In the records that follow, the lines from the one containing "In3Ni5 (No. 65)" to the one containing "orthorhombic GeSe(100) grown", inclusive, are to be given again exactly.
-- RECORDED DATA follows --
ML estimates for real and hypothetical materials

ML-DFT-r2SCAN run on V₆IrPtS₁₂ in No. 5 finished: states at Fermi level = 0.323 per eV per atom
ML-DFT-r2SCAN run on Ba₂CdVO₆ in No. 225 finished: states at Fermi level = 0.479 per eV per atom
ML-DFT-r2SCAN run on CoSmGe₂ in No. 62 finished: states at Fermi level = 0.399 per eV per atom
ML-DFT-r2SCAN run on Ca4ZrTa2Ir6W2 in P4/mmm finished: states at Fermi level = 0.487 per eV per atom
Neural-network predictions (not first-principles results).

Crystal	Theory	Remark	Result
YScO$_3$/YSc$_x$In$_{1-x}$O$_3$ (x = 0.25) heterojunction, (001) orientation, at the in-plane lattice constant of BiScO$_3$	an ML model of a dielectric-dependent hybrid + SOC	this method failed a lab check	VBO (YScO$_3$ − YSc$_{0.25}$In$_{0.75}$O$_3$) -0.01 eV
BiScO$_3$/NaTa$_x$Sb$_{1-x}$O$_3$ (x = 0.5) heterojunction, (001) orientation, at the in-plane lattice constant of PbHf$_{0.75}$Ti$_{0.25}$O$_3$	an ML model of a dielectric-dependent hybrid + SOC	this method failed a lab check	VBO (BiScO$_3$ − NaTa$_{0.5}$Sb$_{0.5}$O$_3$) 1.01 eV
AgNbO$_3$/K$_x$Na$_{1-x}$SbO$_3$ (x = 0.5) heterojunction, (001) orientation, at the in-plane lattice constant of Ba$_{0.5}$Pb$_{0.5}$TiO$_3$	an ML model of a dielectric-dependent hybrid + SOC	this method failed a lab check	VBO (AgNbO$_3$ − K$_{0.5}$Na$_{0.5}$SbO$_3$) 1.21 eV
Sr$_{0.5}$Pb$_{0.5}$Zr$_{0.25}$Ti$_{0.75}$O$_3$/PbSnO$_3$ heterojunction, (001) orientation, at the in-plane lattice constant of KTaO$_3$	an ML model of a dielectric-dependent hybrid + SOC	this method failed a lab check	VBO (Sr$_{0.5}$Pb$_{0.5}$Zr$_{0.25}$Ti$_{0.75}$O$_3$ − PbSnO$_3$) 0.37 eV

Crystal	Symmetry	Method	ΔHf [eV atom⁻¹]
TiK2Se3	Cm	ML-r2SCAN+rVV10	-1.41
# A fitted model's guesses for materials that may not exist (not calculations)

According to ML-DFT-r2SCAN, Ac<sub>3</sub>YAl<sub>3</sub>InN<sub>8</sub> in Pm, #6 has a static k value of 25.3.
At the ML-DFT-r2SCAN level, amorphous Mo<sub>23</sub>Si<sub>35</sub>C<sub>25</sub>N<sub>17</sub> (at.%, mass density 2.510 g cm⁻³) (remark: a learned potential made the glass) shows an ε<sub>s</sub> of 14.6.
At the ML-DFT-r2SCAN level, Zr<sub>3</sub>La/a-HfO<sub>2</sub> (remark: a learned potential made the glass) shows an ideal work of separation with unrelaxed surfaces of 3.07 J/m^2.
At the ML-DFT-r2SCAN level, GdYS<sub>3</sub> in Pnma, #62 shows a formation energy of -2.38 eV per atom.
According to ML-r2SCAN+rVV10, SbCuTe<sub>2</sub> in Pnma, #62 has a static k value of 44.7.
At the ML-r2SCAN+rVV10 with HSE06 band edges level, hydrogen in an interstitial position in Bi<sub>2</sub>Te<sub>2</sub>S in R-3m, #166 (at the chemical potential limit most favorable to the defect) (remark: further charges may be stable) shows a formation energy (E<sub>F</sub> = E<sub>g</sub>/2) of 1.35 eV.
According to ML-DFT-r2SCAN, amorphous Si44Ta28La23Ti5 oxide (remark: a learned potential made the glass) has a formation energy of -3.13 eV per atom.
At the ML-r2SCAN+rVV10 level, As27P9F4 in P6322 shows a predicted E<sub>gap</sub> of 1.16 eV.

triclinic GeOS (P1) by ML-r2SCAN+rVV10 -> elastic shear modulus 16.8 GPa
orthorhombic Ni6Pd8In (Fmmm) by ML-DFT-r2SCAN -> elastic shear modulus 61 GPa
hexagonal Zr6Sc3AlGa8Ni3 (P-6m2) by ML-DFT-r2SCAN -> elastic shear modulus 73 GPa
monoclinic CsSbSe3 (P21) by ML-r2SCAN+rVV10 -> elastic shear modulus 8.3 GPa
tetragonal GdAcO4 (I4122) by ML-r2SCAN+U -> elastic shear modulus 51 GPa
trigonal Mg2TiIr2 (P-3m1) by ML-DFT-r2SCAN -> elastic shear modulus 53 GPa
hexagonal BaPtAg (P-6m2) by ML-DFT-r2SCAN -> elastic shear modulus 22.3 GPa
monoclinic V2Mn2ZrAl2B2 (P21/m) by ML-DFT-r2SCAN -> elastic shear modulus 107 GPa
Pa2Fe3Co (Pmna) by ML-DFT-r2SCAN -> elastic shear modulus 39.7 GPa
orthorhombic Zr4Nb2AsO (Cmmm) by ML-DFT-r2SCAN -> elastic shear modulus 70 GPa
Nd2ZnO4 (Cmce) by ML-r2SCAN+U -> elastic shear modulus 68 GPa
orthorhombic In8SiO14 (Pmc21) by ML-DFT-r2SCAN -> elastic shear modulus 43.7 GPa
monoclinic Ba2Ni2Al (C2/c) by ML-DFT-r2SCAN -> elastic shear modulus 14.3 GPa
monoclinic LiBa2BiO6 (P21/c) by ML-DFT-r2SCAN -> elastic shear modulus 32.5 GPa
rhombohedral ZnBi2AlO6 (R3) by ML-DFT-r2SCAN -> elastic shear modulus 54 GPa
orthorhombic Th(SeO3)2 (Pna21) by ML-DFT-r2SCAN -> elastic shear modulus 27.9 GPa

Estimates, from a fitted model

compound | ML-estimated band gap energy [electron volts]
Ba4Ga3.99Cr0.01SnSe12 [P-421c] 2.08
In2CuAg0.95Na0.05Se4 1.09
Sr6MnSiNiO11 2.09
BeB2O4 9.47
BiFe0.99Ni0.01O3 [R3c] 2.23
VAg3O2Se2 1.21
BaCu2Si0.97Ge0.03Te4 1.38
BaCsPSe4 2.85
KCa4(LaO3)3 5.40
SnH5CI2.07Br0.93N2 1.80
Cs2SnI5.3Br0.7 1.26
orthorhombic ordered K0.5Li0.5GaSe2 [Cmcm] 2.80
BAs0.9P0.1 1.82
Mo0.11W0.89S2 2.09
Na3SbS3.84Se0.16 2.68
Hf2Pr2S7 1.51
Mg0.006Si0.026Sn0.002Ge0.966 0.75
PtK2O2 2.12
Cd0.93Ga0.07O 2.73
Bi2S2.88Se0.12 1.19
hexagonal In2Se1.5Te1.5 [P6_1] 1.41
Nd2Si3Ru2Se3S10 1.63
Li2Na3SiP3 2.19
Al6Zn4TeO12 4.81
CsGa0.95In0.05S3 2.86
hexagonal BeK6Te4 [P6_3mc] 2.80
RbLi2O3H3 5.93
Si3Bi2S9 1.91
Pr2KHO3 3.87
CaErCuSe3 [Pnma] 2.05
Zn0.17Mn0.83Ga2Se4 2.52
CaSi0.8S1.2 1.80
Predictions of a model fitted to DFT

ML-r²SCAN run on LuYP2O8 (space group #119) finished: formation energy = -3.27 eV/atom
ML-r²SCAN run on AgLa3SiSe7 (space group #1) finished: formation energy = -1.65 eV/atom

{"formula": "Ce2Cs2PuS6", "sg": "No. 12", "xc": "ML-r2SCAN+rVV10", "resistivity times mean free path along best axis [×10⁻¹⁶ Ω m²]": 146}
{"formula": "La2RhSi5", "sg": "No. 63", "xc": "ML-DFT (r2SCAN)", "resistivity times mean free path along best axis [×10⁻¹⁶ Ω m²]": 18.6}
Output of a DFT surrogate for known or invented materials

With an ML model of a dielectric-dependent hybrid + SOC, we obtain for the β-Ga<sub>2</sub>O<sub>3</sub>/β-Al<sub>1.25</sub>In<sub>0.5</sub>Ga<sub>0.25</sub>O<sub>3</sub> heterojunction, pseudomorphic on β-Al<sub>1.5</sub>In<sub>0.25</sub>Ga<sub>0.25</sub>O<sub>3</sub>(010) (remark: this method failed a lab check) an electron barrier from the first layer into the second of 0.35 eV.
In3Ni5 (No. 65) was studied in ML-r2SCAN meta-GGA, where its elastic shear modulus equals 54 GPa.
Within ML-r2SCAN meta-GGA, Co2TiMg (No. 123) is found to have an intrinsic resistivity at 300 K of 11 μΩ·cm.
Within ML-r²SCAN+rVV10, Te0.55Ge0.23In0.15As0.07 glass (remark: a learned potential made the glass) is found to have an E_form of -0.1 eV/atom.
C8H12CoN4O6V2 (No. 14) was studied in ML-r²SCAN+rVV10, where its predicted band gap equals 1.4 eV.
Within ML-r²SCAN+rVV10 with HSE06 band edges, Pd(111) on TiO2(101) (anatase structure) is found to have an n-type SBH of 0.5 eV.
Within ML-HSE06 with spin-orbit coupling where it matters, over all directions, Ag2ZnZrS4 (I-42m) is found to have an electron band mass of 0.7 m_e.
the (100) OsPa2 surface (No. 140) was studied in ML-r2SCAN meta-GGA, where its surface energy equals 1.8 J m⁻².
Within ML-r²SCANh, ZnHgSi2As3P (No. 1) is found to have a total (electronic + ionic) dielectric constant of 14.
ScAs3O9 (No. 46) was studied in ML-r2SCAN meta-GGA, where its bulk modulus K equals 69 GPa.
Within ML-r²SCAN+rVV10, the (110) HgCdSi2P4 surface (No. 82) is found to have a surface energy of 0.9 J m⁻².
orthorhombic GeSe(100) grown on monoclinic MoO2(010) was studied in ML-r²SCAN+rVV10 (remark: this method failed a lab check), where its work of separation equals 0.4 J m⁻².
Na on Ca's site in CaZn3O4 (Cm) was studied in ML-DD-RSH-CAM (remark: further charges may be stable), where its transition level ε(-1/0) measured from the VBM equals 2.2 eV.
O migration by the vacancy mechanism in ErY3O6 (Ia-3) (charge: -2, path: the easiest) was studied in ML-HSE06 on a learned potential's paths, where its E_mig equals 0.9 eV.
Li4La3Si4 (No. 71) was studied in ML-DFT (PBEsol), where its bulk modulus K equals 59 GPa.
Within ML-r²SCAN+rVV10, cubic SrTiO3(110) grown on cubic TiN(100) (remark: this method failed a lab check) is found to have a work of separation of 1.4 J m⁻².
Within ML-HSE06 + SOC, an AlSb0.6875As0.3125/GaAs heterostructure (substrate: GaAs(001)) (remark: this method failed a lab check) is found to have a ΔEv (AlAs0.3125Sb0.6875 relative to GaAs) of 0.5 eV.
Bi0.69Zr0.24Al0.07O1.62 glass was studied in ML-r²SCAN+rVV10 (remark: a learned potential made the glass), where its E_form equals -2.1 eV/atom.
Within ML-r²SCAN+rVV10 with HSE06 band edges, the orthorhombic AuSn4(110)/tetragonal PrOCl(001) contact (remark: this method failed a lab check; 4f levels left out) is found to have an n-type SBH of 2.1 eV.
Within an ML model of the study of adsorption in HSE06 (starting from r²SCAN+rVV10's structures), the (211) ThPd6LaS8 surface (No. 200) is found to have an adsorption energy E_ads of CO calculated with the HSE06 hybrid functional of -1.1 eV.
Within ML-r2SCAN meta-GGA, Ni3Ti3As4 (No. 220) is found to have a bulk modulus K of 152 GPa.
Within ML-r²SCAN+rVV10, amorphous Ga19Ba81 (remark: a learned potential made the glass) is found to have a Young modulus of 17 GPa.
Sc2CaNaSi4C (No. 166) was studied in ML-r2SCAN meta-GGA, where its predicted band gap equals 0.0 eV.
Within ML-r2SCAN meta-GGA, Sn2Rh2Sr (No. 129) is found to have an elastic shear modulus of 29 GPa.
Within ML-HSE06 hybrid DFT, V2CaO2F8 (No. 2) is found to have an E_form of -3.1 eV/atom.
-- RECORDED DATA concluded --
ANSWER TO THE EXERCISE:
In3Ni5 (No. 65) was studied in ML-r2SCAN meta-GGA, where its elastic shear modulus equals 54 GPa.
Within ML-r2SCAN meta-GGA, Co2TiMg (No. 123) is found to have an intrinsic resistivity at 300 K of 11 μΩ·cm.
Within ML-r²SCAN+rVV10, Te0.55Ge0.23In0.15As0.07 glass (remark: a learned potential made the glass) is found to have an E_form of -0.1 eV/atom.
C8H12CoN4O6V2 (No. 14) was studied in ML-r²SCAN+rVV10, where its predicted band gap equals 1.4 eV.
Within ML-r²SCAN+rVV10 with HSE06 band edges, Pd(111) on TiO2(101) (anatase structure) is found to have an n-type SBH of 0.5 eV.
Within ML-HSE06 with spin-orbit coupling where it matters, over all directions, Ag2ZnZrS4 (I-42m) is found to have an electron band mass of 0.7 m_e.
the (100) OsPa2 surface (No. 140) was studied in ML-r2SCAN meta-GGA, where its surface energy equals 1.8 J m⁻².
Within ML-r²SCANh, ZnHgSi2As3P (No. 1) is found to have a total (electronic + ionic) dielectric constant of 14.
ScAs3O9 (No. 46) was studied in ML-r2SCAN meta-GGA, where its bulk modulus K equals 69 GPa.
Within ML-r²SCAN+rVV10, the (110) HgCdSi2P4 surface (No. 82) is found to have a surface energy of 0.9 J m⁻².
orthorhombic GeSe(100) grown on monoclinic MoO2(010) was studied in ML-r²SCAN+rVV10 (remark: this method failed a lab check), where its work of separation equals 0.4 J m⁻².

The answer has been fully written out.